Below is some data. Retype exactly the lines starting at the one with "N 8.602 9.091 2.154" and ending at the one with "Ti 7.994 4.877 4.25".

········

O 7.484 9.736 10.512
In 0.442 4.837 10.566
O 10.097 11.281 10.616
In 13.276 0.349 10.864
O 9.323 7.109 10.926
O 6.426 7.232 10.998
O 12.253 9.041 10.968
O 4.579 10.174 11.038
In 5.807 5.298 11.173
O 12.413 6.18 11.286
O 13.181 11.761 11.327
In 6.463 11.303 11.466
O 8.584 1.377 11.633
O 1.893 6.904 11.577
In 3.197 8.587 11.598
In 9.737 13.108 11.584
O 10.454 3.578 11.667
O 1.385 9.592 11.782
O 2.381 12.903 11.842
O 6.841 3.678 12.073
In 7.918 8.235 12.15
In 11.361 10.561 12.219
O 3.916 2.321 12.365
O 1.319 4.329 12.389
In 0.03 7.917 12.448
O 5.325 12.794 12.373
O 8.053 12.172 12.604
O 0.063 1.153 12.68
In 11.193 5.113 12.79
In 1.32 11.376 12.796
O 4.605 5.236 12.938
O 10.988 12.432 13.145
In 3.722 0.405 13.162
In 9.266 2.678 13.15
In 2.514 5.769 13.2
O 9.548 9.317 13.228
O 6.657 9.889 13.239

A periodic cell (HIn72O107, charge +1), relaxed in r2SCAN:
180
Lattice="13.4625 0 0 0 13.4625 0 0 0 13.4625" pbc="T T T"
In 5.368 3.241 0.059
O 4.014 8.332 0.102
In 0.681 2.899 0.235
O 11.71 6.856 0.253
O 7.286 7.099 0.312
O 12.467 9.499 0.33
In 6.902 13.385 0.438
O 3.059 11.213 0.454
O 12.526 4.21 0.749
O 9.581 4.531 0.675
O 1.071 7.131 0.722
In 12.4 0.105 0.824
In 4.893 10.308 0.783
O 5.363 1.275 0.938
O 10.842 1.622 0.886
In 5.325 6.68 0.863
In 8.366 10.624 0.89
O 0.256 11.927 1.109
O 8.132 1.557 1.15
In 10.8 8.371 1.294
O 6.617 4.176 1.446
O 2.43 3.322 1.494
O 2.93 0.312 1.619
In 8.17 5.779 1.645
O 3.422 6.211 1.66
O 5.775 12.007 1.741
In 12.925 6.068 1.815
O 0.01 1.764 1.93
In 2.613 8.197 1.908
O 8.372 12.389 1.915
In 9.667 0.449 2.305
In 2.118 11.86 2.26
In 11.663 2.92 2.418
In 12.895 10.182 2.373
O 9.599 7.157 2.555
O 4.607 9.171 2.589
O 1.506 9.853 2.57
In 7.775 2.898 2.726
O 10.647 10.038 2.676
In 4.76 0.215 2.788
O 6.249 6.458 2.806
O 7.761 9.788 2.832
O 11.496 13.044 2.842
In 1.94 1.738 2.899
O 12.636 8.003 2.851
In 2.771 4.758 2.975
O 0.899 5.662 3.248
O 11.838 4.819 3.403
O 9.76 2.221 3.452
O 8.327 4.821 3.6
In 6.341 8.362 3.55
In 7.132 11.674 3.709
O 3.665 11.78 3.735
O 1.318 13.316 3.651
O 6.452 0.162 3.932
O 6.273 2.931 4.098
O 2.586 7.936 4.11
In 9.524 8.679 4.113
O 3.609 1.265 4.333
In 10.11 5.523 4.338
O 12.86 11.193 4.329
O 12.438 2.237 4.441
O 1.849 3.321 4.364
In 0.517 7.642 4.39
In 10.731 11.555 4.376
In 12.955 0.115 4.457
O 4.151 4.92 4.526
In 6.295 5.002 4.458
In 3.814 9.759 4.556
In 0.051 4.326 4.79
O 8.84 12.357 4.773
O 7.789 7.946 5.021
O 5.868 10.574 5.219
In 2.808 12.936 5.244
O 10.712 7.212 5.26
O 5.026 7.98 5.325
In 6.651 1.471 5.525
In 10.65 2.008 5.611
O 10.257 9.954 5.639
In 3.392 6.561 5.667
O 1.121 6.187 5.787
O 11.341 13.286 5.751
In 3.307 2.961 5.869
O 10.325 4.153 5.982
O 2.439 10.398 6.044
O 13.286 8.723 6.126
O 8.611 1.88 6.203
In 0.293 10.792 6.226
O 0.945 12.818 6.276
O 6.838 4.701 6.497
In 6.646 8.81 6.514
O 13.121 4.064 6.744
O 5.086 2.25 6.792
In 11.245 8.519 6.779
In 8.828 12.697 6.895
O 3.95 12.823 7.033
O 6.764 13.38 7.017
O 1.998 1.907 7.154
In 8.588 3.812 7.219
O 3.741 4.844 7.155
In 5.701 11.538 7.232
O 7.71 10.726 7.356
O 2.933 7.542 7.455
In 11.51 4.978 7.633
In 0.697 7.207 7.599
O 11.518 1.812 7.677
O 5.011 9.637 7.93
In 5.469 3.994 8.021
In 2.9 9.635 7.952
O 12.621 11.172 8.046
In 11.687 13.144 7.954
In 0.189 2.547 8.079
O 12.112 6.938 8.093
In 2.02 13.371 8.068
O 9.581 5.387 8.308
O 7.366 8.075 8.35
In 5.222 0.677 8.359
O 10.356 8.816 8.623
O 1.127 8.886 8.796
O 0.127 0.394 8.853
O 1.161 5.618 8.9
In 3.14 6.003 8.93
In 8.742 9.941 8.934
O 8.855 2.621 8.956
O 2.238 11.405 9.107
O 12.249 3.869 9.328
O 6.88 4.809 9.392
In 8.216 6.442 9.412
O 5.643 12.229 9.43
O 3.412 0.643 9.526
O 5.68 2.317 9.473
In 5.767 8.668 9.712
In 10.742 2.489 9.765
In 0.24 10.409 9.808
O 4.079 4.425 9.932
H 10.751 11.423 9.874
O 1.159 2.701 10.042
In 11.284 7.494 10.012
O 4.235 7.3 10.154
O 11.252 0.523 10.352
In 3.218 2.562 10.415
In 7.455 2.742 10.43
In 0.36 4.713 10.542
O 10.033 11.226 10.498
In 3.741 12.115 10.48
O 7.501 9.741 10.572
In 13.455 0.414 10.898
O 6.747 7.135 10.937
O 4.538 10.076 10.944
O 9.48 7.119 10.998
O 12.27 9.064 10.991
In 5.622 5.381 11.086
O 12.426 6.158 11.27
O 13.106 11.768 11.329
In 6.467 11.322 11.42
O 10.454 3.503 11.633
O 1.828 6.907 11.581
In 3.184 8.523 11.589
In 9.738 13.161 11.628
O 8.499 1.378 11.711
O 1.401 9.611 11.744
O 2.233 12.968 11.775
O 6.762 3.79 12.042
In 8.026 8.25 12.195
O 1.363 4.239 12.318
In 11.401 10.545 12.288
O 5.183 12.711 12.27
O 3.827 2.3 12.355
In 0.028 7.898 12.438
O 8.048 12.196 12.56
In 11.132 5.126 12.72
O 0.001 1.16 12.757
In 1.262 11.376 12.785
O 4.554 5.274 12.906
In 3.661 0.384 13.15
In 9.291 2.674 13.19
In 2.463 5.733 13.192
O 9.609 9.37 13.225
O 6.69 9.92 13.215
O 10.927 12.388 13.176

········

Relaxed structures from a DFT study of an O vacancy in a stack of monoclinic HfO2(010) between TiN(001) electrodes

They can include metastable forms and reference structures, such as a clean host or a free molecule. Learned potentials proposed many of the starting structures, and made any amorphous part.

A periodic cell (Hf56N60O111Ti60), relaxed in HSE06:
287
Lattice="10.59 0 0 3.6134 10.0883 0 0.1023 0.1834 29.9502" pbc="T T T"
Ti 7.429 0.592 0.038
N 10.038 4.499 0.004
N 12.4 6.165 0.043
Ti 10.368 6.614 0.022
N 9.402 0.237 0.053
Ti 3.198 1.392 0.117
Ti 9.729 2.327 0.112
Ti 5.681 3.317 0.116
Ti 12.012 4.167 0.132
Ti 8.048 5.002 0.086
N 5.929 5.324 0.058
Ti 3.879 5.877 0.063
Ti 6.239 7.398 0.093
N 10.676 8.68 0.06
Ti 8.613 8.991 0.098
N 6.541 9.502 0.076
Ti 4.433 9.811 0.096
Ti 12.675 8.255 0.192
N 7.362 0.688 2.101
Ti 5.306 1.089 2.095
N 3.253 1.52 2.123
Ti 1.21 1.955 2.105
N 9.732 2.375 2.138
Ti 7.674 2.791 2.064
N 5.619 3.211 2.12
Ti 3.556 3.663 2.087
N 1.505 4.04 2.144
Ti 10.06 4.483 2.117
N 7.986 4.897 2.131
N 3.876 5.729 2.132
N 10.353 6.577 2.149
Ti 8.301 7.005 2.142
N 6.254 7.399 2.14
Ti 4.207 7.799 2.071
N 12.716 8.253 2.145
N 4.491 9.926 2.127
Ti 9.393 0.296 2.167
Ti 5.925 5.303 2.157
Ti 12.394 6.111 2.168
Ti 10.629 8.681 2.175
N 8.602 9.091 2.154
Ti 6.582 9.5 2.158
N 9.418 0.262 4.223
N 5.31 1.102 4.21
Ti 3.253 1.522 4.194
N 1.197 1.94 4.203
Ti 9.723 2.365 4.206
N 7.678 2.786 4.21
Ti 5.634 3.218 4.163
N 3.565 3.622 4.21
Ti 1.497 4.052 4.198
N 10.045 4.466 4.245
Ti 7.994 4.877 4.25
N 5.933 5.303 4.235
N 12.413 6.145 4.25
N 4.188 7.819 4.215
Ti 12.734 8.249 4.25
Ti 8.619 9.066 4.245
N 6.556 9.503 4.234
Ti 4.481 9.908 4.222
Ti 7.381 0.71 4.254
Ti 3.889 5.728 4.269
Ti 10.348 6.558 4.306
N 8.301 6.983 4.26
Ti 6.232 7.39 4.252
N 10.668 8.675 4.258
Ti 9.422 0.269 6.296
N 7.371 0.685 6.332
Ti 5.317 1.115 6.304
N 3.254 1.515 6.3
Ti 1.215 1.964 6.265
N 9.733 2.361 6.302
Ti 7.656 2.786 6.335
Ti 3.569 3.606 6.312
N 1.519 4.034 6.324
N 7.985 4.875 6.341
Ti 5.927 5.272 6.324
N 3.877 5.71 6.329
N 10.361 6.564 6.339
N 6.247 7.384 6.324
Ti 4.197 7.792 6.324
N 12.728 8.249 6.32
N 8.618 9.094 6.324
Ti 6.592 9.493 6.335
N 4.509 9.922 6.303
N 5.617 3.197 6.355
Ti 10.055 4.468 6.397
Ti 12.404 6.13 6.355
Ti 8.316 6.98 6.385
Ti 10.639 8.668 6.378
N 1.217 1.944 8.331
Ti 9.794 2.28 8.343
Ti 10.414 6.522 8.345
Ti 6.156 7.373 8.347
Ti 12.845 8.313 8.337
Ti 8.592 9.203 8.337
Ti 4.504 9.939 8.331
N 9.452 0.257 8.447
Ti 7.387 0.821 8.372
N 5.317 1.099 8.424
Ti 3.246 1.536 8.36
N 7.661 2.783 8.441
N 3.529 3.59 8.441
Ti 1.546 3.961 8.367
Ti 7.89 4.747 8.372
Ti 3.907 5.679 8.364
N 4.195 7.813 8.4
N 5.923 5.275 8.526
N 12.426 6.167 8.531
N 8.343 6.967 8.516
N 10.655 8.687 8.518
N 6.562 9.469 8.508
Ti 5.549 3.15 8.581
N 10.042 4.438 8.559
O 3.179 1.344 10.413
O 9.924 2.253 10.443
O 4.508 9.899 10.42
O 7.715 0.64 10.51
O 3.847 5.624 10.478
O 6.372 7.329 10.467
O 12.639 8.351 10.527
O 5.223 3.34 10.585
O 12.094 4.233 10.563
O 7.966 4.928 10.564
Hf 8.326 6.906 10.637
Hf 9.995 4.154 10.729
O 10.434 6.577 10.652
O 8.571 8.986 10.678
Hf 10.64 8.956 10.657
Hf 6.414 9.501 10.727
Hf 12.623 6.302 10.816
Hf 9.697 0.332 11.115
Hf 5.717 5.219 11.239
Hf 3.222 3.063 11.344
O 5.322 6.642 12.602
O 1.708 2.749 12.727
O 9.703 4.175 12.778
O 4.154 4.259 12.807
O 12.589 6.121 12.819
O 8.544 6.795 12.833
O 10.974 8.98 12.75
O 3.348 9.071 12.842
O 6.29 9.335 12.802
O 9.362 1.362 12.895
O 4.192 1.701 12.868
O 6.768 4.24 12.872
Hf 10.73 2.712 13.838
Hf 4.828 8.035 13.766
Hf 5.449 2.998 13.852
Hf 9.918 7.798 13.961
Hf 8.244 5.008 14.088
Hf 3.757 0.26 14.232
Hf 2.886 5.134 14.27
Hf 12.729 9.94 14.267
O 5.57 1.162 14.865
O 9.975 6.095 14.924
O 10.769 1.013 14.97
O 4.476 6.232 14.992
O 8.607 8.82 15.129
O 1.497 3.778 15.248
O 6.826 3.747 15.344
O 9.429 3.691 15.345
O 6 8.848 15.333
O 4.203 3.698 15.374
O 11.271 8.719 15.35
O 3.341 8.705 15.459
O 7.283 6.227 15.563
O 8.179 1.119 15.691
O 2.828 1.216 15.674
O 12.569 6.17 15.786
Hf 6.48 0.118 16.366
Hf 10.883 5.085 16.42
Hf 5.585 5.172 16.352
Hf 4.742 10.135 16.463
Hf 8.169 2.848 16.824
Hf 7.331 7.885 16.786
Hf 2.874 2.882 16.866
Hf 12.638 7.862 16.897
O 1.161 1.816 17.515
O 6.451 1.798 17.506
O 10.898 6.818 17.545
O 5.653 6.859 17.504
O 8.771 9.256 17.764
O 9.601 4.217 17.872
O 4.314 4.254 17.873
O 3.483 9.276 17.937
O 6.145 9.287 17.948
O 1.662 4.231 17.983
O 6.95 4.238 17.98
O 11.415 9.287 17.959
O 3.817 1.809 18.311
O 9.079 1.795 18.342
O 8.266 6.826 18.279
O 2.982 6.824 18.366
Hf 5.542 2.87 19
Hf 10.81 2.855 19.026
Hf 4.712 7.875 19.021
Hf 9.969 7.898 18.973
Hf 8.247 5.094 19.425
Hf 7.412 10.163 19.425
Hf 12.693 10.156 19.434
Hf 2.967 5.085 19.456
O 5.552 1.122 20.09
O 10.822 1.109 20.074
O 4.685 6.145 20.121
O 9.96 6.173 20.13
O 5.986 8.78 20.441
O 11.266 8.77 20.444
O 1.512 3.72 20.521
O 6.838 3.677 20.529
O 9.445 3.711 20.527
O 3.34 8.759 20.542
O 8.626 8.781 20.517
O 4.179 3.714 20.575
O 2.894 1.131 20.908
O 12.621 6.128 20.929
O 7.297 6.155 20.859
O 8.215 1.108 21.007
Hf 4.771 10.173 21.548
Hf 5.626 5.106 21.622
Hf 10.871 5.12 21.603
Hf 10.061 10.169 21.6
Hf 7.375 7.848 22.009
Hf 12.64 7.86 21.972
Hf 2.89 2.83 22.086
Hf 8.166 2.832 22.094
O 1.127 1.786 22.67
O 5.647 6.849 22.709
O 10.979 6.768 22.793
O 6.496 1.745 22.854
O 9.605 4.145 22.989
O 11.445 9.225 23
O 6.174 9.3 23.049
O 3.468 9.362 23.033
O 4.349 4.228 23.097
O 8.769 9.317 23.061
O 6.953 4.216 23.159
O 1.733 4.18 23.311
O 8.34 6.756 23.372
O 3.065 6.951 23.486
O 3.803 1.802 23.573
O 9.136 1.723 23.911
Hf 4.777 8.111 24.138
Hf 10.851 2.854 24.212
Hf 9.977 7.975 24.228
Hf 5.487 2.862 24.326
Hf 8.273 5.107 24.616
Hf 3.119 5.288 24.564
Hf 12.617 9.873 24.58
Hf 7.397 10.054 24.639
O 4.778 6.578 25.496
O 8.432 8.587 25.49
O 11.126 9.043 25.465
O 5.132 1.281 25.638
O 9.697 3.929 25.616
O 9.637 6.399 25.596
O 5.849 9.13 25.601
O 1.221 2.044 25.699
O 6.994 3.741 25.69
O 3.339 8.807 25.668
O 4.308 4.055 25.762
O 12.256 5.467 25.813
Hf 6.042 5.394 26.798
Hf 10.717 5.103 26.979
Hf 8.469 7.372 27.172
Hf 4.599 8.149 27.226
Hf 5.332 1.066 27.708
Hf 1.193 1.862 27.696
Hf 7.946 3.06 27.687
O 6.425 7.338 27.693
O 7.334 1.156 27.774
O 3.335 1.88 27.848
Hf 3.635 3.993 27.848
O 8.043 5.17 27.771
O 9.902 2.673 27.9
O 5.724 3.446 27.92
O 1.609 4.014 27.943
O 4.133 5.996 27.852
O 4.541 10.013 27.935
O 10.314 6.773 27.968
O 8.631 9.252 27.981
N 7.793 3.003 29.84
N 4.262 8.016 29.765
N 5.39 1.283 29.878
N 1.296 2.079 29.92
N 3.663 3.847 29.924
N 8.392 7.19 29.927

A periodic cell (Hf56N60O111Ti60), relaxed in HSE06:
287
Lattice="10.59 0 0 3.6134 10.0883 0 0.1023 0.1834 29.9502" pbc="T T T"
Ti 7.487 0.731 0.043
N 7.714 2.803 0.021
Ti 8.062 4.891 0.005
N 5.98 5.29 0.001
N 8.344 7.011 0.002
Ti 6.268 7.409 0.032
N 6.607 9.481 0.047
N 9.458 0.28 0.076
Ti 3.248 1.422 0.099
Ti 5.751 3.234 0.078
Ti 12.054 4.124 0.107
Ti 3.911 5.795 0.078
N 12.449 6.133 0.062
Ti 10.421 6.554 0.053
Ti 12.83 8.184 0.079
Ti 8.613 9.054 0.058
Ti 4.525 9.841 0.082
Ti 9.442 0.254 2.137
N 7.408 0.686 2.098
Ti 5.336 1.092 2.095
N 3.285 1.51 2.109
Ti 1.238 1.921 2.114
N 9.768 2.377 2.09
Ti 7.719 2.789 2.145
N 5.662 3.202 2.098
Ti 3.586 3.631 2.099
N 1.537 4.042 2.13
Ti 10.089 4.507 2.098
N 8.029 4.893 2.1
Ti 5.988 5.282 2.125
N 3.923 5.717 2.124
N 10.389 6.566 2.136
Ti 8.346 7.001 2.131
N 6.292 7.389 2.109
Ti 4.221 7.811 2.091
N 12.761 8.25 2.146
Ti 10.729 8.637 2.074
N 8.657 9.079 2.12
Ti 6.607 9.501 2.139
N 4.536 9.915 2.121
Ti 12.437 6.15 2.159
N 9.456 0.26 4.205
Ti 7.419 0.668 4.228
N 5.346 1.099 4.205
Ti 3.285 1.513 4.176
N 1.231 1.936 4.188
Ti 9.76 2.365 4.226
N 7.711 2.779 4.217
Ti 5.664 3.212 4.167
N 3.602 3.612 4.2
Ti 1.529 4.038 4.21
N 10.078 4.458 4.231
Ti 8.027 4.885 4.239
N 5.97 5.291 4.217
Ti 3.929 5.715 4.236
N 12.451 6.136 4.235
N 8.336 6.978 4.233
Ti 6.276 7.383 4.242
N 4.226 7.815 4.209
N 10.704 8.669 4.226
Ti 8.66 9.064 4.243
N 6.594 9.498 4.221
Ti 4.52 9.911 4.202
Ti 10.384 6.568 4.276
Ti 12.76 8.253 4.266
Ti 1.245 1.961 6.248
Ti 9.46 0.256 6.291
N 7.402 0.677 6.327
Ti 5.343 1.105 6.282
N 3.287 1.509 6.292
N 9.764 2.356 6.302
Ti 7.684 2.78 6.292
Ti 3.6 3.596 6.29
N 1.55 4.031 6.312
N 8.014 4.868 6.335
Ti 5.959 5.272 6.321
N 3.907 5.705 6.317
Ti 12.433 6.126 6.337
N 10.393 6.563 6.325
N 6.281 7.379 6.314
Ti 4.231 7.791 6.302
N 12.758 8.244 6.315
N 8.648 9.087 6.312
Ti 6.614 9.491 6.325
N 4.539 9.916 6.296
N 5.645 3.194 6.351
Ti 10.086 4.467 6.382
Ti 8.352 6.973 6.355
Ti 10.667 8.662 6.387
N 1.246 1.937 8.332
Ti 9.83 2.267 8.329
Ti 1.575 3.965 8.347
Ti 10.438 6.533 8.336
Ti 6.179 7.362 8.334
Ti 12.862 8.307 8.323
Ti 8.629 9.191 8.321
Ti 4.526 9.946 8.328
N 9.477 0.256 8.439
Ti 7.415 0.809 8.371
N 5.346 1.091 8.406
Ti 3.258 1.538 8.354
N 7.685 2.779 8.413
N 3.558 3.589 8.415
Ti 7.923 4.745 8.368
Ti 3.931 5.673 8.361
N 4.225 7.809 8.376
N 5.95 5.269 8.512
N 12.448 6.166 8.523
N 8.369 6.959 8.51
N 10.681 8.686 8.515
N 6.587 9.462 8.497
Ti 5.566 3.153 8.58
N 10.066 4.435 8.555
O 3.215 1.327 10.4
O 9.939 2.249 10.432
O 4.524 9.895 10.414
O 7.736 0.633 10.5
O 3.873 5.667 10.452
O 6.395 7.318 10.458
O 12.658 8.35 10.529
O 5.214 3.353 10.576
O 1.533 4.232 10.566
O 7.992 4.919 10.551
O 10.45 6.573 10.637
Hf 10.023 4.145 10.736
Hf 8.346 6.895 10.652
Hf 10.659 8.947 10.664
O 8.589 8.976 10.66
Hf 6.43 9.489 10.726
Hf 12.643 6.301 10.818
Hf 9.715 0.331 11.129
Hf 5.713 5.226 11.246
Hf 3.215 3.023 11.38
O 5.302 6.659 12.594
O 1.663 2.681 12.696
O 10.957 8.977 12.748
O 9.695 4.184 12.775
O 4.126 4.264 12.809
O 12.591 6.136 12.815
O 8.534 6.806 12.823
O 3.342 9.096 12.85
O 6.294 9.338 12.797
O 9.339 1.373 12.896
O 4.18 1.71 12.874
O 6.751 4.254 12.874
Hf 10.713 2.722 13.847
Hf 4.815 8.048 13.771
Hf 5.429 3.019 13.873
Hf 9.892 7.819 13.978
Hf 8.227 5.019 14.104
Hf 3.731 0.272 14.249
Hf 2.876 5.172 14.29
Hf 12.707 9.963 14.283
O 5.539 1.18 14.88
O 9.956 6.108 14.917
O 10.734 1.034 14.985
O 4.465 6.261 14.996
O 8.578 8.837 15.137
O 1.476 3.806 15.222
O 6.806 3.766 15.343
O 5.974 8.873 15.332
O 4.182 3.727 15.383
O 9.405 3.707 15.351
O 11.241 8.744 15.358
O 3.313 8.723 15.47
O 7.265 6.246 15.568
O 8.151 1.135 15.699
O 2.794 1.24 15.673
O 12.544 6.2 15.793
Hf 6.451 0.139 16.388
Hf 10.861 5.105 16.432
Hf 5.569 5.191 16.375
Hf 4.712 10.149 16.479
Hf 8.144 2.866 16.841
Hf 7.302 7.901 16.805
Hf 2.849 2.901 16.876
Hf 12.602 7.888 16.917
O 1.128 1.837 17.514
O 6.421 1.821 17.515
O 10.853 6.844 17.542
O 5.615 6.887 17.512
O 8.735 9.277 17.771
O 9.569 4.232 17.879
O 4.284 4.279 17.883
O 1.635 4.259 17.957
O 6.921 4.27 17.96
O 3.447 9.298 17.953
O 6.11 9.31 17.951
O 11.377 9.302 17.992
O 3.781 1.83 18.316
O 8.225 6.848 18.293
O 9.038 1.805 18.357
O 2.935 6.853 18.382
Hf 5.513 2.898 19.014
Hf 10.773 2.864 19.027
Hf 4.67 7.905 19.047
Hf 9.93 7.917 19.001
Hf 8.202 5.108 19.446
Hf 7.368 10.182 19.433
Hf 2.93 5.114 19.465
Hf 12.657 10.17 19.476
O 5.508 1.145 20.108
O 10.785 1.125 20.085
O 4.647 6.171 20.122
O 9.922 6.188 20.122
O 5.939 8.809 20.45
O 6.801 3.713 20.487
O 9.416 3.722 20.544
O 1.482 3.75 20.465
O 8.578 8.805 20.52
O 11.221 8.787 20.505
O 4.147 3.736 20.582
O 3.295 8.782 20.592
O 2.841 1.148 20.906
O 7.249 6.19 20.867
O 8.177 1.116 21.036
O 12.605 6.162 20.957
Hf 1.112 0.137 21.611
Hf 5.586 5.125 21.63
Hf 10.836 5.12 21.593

········

## Exercise output
N 8.602 9.091 2.154
Ti 6.582 9.5 2.158
N 9.418 0.262 4.223
N 5.31 1.102 4.21
Ti 3.253 1.522 4.194
N 1.197 1.94 4.203
Ti 9.723 2.365 4.206
N 7.678 2.786 4.21
Ti 5.634 3.218 4.163
N 3.565 3.622 4.21
Ti 1.497 4.052 4.198
N 10.045 4.466 4.245
Ti 7.994 4.877 4.25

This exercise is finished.